■ Task item: Copy every line of the data in which the word "predicted" occurs.

■ Task material:
--------------------------------------------------

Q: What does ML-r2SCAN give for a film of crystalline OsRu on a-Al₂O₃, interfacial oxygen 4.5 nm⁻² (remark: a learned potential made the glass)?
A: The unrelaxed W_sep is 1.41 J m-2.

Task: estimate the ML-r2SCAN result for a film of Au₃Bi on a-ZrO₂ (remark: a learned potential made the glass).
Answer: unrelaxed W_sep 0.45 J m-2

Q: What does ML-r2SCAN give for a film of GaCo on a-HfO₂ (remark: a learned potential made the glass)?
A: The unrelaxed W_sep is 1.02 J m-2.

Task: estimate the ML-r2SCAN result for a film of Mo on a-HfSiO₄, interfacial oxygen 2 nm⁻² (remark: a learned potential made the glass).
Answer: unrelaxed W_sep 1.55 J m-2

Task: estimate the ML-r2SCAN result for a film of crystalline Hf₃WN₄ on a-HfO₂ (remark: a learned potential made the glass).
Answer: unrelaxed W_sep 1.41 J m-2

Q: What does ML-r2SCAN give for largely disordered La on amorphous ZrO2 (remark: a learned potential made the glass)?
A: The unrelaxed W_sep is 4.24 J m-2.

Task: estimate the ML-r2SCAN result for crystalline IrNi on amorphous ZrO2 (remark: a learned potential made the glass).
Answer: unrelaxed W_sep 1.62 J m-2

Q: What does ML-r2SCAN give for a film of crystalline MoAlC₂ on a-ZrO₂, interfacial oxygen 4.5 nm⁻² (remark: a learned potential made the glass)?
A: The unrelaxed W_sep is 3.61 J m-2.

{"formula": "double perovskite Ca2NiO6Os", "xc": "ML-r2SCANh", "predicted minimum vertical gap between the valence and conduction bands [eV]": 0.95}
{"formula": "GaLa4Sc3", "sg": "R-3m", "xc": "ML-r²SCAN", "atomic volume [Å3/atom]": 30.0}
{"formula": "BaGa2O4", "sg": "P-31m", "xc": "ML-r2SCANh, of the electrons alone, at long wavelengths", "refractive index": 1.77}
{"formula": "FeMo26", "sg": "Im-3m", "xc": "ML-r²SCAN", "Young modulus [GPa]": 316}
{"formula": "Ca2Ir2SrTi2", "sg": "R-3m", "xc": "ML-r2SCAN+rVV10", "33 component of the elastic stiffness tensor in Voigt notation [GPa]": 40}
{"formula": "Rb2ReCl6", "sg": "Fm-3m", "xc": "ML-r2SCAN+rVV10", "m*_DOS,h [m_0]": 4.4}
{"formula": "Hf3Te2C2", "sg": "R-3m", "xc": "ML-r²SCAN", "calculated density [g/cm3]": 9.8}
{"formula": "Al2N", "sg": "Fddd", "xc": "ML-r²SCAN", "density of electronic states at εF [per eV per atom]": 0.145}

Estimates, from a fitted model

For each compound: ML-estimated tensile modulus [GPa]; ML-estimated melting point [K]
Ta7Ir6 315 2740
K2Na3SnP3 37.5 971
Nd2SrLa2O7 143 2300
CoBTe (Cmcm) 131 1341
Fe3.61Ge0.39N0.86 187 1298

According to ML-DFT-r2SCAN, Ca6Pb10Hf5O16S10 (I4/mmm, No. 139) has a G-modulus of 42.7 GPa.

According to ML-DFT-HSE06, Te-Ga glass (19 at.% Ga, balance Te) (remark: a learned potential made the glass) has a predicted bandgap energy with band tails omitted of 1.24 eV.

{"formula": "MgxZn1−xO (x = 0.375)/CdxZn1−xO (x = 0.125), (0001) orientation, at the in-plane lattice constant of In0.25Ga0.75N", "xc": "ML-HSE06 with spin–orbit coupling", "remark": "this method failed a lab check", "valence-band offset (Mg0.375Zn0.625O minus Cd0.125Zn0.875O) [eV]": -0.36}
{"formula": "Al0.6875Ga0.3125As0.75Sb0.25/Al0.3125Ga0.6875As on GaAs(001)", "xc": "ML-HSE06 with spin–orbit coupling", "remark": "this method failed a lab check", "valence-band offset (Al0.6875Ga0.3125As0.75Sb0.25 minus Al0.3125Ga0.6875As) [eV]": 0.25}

--------------------------------------------------

■ Task result:
{"formula": "double perovskite Ca2NiO6Os", "xc": "ML-r2SCANh", "predicted minimum vertical gap between the valence and conduction bands [eV]": 0.95}
According to ML-DFT-HSE06, Te-Ga glass (19 at.% Ga, balance Te) (remark: a learned potential made the glass) has a predicted bandgap energy with band tails omitted of 1.24 eV.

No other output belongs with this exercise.